_WHAT IS BEING ASKED_: Go through the following data and transcribe exactly the stretch of lines from the one holding "SiO2/HfO2 (amorphous, oxide dipole layer with Zr/Te" to the one holding "SiO2/HfO2 (amorphous, oxide dipole layer with La/Ra", both included.

▽

compound & functional & remark & ΔVth [V] \\
\hline
SiO2/HfO2 (amorphous, oxide dipole layer with Tm/W = 50/50) & ML-r2SCAN meta-GGA & a learned potential made the glass; this method failed a lab check; the HfO2 is largely crystalline & -0.12 \\
amorphous SiO2/HfO2 with an oxide layer of 75% Cs and 25% P & ML-r2SCAN meta-GGA & a learned potential made the glass; this method failed a lab check; the HfO2 is largely crystalline & -1.81 \\
amorphous SiO2/HfO2 with an oxide layer of Sr & ML-r2SCAN meta-GGA & a learned potential made the glass; this method failed a lab check; the HfO2 is largely crystalline & -1.15 \\
SiO2/HfO2 (amorphous, oxide dipole layer with Zr/Te = 75/25) & ML-r2SCAN meta-GGA & a learned potential made the glass; this method failed a lab check; the HfO2 is largely crystalline & -0.31 \\
SiO2/HfO2 (amorphous, oxide dipole layer with La/Ra = 75/25) & ML-r2SCAN meta-GGA & a learned potential made the glass; this method failed a lab check; the HfO2 is largely crystalline & -0.81 \\
SiO2/HfO2 (amorphous, oxide dipole layer with Zr/Nb = 75/25) & ML-r2SCAN meta-GGA & a learned potential made the glass; this method failed a lab check; the HfO2 is largely crystalline & -0.09 \\
amorphous SiO2/HfO2 with an oxide layer of 75% Tb and 25% C & ML-r2SCAN meta-GGA & a learned potential made the glass; this method failed a lab check; the HfO2 is largely crystalline & -0.40 \\
amorphous SiO2/HfO2 with an oxide layer of Bi, at 3.6×10¹⁴ cations/cm² & ML-r2SCAN meta-GGA & a learned potential made the glass; this method failed a lab check; the HfO2 is largely crystalline & -0.72 \\
SiO2/HfO2 (amorphous, oxide dipole layer with Nd/Zr = 50/50) & ML-r2SCAN meta-GGA & a learned potential made the glass; this method failed a lab check; the HfO2 is largely crystalline & -0.35 \\
amorphous SiO2/HfO2 with an oxide layer of 75% Eu and 25% Y & ML-r2SCAN meta-GGA & a learned potential made the glass; this method failed a lab check; the HfO2 is largely crystalline & -0.40 \\
SiO2/HfO2 (amorphous, oxide dipole layer with Pa/Ta = 75/25) & ML-r2SCAN meta-GGA & a learned potential made the glass; this method failed a lab check; the HfO2 is largely crystalline & -0.21 \\
SiO2/HfO2 (amorphous, oxide dipole layer with Sm/Pa = 50/50) & ML-r2SCAN meta-GGA & a learned potential made the glass; this method failed a lab check; the HfO2 is largely crystalline & -0.24 \\
SiO2/HfO2 (amorphous, oxide dipole layer with Al/Ga = 75/25) & ML-r2SCAN meta-GGA & a learned potential made the glass; this method failed a lab check; the HfO2 is largely crystalline & 0.20 \\
amorphous SiO2/HfO2 with an oxide layer of U, at 10.9×10¹⁴ cations/cm² & ML-r2SCAN meta-GGA & a learned potential made the glass; this method failed a lab check; the HfO2 is largely crystalline & -0.26 \\
amorphous SiO2/HfO2 with an oxide layer of 75% Ta and 25% Tb & ML-r2SCAN meta-GGA & a learned potential made the glass; this method failed a lab check; the HfO2 is largely crystalline & -0.16 \\
SiO2/HfO2 (amorphous, oxide dipole layer with Ge/Zr = 50/50) & ML-r2SCAN meta-GGA & a learned potential made the glass; this method failed a lab check; the HfO2 is largely crystalline & -0.08 \\
amorphous SiO2/HfO2 with an oxide layer of Pb & ML-r2SCAN meta-GGA & a learned potential made the glass; this method failed a lab check; the HfO2 is largely crystalline & -0.91 \\
amorphous SiO2/HfO2 with an oxide layer of 75% Cs and 25% Nb & ML-r2SCAN meta-GGA & a learned potential made the glass; this method failed a lab check; the HfO2 is largely crystalline & -1.73 \\
amorphous SiO2/HfO2 with an oxide layer of 75% Dy and 25% Li & ML-r2SCAN meta-GGA & a learned potential made the glass; this method failed a lab check; the HfO2 is largely crystalline & -0.57 \\
SiO2/HfO2 (amorphous, oxide dipole layer with B/Mo = 50/50) & ML-r2SCAN meta-GGA & a learned potential made the glass; this method failed a lab check; the HfO2 is largely crystalline & -0.22 \\
amorphous SiO2/HfO2 with an oxide layer of 50% Al and 50% Ti & ML-r2SCAN meta-GGA & a learned potential made the glass; this method failed a lab check; the HfO2 is largely crystalline & 0.08 \\
amorphous SiO2/HfO2 with an oxide layer of 50% Tb and 50% Tm & ML-r2SCAN meta-GGA & a learned potential made the glass; this method failed a lab check; the HfO2 is largely crystalline & -0.33 \\
SiO2/HfO2 (amorphous, oxide dipole layer with Ho/Rb = 50/50) & ML-r2SCAN meta-GGA & a learned potential made the glass; this method failed a lab check; the HfO2 is largely crystalline & -1.17 \\
amorphous SiO2/HfO2 with an oxide layer of In, at 10.9×10¹⁴ cations/cm² & ML-r2SCAN meta-GGA & a learned potential made the glass; this method failed a lab check; the HfO2 is largely crystalline & -0.17 \\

# Predictions of a model fitted to DFT for possibly hypothetical materials (not calculations)

[ML-r2SCAN+rVV10 with HSE06 band edges] tetragonal CdZnTe₂(100) [zincblende (110)]/cubic CaSe(100): valence offset (film less substrate) = 0.59 eV
[ML-r²SCAN] orthorhombic Sr₂BeO₃ in No. 64, (110) slab: surface energy = 0.87 J/m²
[ML-r2SCAN with HSE06 band edges] orthorhombic YAgS₂ in No. 19, Sᵢ defect, in the growth environment that most promotes this defect (remark: further charges may be stable): formation energy with Fermi level in mid gap = 0.87 eV
[ML-r2SCAN with HSE06's shift] non-crystalline silicon-phosphorus-sulfur (6 at.% Si, 58 at.% P and 36 at.% S) (remark: a learned potential made the glass; this method failed a lab check): estimated Tauc gap = 2.01 eV
[ML-r²SCAN] Ca2PdSi3 in P6/mmm, Si and Pd on each other's sites, charge: 0: energy to exchange two nearby atoms = 1.06 eV
[ML-r2SCAN+rVV10] Ta-terminated tungsten carbide-type TaN(101̄1) with a Pt(111) overlayer (remark: this method failed a lab check): work of separation = 5.44 J/m²
[ML-HSE] RbGe3P3 in Pbam: estimated band gap = 1.76 eV
[ML-r2SCAN+rVV10] tetragonal FeGeP₂ in No. 122, temperature: 300: mean lattice thermal conductivity with one isotope of each element at 300 K by the Boltzmann equation in r2SCAN = 50 W/(m K)
[ML-r2SCAN with HSE06 band edges] Os/O-terminated diamond(111) contact (remark: this method failed a lab check): electron barrier = 3.60 eV
[ML-r2SCAN with HSE06 band edges] Ca3WO6 in P21/c, interstitial H (remark: further charges may be stable): transition level above valence band (+1/0) = 3.90 eV
[ML-r2SCAN+rVV10 with HSE06 band edges] InTaO₄(010) with a Cr(110) overlayer: electron barrier = 1.14 eV
[ML-r²SCAN] orthorhombic SrTiAl₄ in No. 51: plasma frequency = 2.42 eV
[ML-GGA-PBEsol] hexagonal Hf₅AgIn₃ in No. 193: estimated band gap = 0.00 eV
[ML-r²SCAN] hexagonal Hf₂ZrCu₆ in No. 191, Hf and Zr on each other's sites, charge: 0: energy to exchange two nearby atoms = -0.08 eV
[ML-r2SCAN+rVV10 with HSE06 band edges] monolayer InSe on Mo(111) (remark: this method failed a lab check): electron barrier = 1.00 eV
[ML-r²SCAN] monoclinic SrPtSn₂ in No. 11: energy of formation = -0.79 eV per atom
[ML-r2SCAN with HSE06 band edges] cubic ordered In₀.₁₂₅Ga₀.₈₇₅P in No. 216, Pᵢ defect (remark: further charges may be stable): transition level above valence band (+1/0) = 0.82 eV
[ML-r²SCAN] SrPd2In3 in C2/m: plasma frequency = 3.88 eV
[ML-r²SCAN] orthorhombic Ca₄B₂Au₂O₉ in No. 34: mean electron mass = 0.98 electron masses
[ML-HSE06 + spin-orbit coupling] Zn0.3125Cd0.125Mg0.5625S0.4375Se0.5625/In0.4375Ga0.5625As0.875P0.125 on InP(001) (remark: this method failed a lab check): hole barrier from the first layer into the second = -1.47 eV
[ML-r²SCAN] tetragonal K₂NiH₅ in No. 123: mean electron mass = 0.81 electron masses
[ML-r2SCAN+rVV10] non-crystalline Al₂₇.₈Hf₁₅O₂₈.₆N₂₈.₆ (remark: a learned potential made the glass): formation energy = -2.39 eV/atom
[ML-r2SCAN+rVV10] monoclinic K₃BAs₂ in No. 15, (110) slab, from the bulk band edges: ionization potential = 3.16 eV
[an ML model of the study of adsorption in HSE06 (starting from r2SCAN+rVV10's structures)] triclinic Fe₁₈H₁₃I₂₆ClF₂ in No. 2, (111̄) slab: adsorption energy of CO by HSE06 = -0.40 eV
[ML-r2SCAN+rVV10, quasi-harmonic to first order] cubic ordered CdS₀.₇₅Se₀.₂₅ in No. 215: mean linear thermal expansion at 300 K by r2SCAN = 3.4 10⁻⁶/K
[ML-DD-RSH-CAM] monoclinic Mg₂Hg₂Te₃Se in No. 5, Va_Mg defect (remark: further charges may be stable): transition level above valence band (0/-1) = 0.74 eV
[ML-r2SCAN and r2SCAN+rVV10] BaZrSe3 in I-42m: static permittivity = 57.3
[ML-r2SCAN+rVV10 with HSE06 band edges] L12 TmIn₃(110) on β-Zr₂N₂S(101̄0), coincidence cell 2 (remark: this method failed a lab check; 4f levels left out): electron barrier = -0.04 eV
[ML-SCAN] Ba9InC9N13 in P21/m: estimated band gap = 1.89 eV
[ML-r2SCAN+rVV10] orthorhombic perovskite NdScO₃(100) with a cubic BaF₂(111) overlayer (remark: this method failed a lab check): work of separation = 1.10 J/m²
[ML-HSE] rhombohedral Y₆CrO₁₂ in No. 148, Oᵢ defect (remark: further charges may be stable): transition level above valence band (+1/0) = 0.81 eV
[ML-r²SCAN] tetragonal Mg₆PtIn in No. 139: plasma frequency = 6.35 eV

the GaN/In0.3125Ga0.6875N heterojunction (substrate: In0.1Ga0.9N(0001)) was studied in ML-HSE06 + spin-orbit coupling (remark: this method failed a lab check), where its electron barrier from the first layer into the second equals -0.8 eV.
Within ML-hybrid DFT (HSE06), LiZn2F5 [C2] is found to have a predicted band gap of 6.5 eV.
SrPdHf2Ga4 [R-3m] was studied in ML-DFT (r2SCAN), where its formation energy equals -0.5 eV/atom.
Within an ML model of a learned potential, amorphous Ga35Si26Se39 is found to have a density of 4.2 g/cm³.
Within ML-r2SCAN+rVV10, the monoclinic ZnV2O6(001)/α-Po(100) interface, lattice match 2 (remark: this method failed a lab check) is found to have a work of separation of 0.3 J/m².
In2Sb3Te6Pb6 [P-31m] was studied in ML-r2SCAN+rVV10, where its predicted band gap equals 0.0 eV.
Within ML-r2SCAN+rVV10, C10H9N3O2S [P-1] is found to have a hole mass of 8 m_e.
Within ML-DFT (r2SCAN), TaMnP [I41/amd] is found to have a plasma frequency of 2.8 eV.
Within ML-DFT (r2SCAN), CaAg2Au2 [P-3m1] is found to have a predicted band gap of 0.0 eV.
Sc6SbIO14F2 [C2/m] was studied in ML-G0W0 with spin-orbit coupling, where its predicted band gap equals 4.9 eV.
Within ML-r2SCAN+rVV10 with HSE06 band edges, Rh(001)/TeO2(100) is found to have an electron barrier of 2.2 eV.
amorphous Si37N23H32O8 (2.303 g/cm3) was studied in ML-DFT (r2SCAN) (remark: a learned potential made the glass), where its static dielectric constant equals 6.9.
InAl2As3 [Ccc2] was studied in ML-HSE06 with spin-orbit coupling where it matters, averaged at 300 K, over all directions, where its mean hole mass in HSE06 equals 0.5 mₑ.
Within ML-r2SCAN with HSE06's shift, amorphous 74ZnO-26TiO2 (mol%) (remark: a learned potential made the glass; this method failed a lab check) is found to have a predicted Tauc gap of 3.6 eV.
ZnCu7TePb7O28 [P31m] was studied in ML-DFT (r2SCAN), where its predicted band gap equals 0.0 eV.
Within ML-r2SCAN+rVV10, Sm4Ge3S12 [R3c] (at 300 K) is found to have an isotopically pure lattice thermal conductivity of 0.5 W/(m K).
Within ML-HSEsol, Mg2SbCl [R-3m] is found to have a static dielectric constant of 17.
Within ML-r2SCAN+rVV10 with HSE06 band edges, the Al(110)–ML WSSe (S side down) interface (remark: this method failed a lab check) is found to have an electron barrier of 0.3 eV.
Within an ML model of the study of a defect (r2SCAN, against HSE06's band edges), Ti(i) in NiNb2O6 [C2/c] (remark: further charges may be stable) is found to have a defect's formation energy in mid-gap, under the growth that favours it of -0.7 eV.
Within ML-DFT (r2SCAN), the a-Al2O3–crystalline Ta3NbN4 interface (remark: a learned potential made the glass; this method failed a lab check) is found to have an effective work function of 5.0 eV.
amorphous Ge55As3Se42 was studied in ML-r2SCAN+rVV10 (remark: a learned potential made the glass), where its Young's modulus equals 37 GPa.
Sr2ZnCr2GeP2 [I-4m2] was studied in ML-DFT (r2SCAN), where its shear modulus equals 36 GPa.
Within an ML model of the study of adsorption in HSE06 (starting from r2SCAN's structures), the (114) face of RuAl3 [I4/mmm] is found to have an adsorption energy of O by HSE06 of -1.5 eV.
Al3Sc(111)/MgB2(10−11) was studied in ML-r2SCAN+rVV10 (remark: this method failed a lab check), where its work of separation equals 2.3 J/m².
Within ML-r2SCAN with hybrid band edges, ML WSe2 with an a-Ba0.8Ge0.2O1.2 overlayer (remark: a learned potential made the glass; this method failed a lab check) is found to have an electron barrier of 2.6 eV.
V(N)^{0} in Zr2TiN2 [Immm] (nitrogen-rich environment) was studied in ML-DFT (r2SCAN), where its formation energy equals 4.2 eV.
Zn(0001)/Nb2O5(110) was studied in ML-r2SCAN+rVV10 (remark: this method failed a lab check), where its work of separation equals 0.6 J/m².
ScTiS [P4/nmm] was studied in ML-DFT (r2SCAN), where its bulk modulus equals 110 GPa.
Na8TiAs4 [Fd-3m] was studied in ML-G0W0 with spin-orbit coupling, where its predicted band gap equals 2.2 eV.
Within ML-DFT (r2SCAN), the (0001) face of Ce2NiRh3 [R-3m] is found to have a work function of 2.8 eV.
EuCo2Br8 [C2/m] was studied in ML-r2SCAN+U+rVV10, where its predicted band gap equals 0.0 eV.
Within ML-DFT (r2SCAN), Ho2OsGa2 [C2/m] is found to have a resistivity at 300 K of 84 μΩ cm.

△

_ANSWER SPACE_:
SiO2/HfO2 (amorphous, oxide dipole layer with Zr/Te = 75/25) & ML-r2SCAN meta-GGA & a learned potential made the glass; this method failed a lab check; the HfO2 is largely crystalline & -0.31 \\
SiO2/HfO2 (amorphous, oxide dipole layer with La/Ra = 75/25) & ML-r2SCAN meta-GGA & a learned potential made the glass; this method failed a lab check; the HfO2 is largely crystalline & -0.81 \\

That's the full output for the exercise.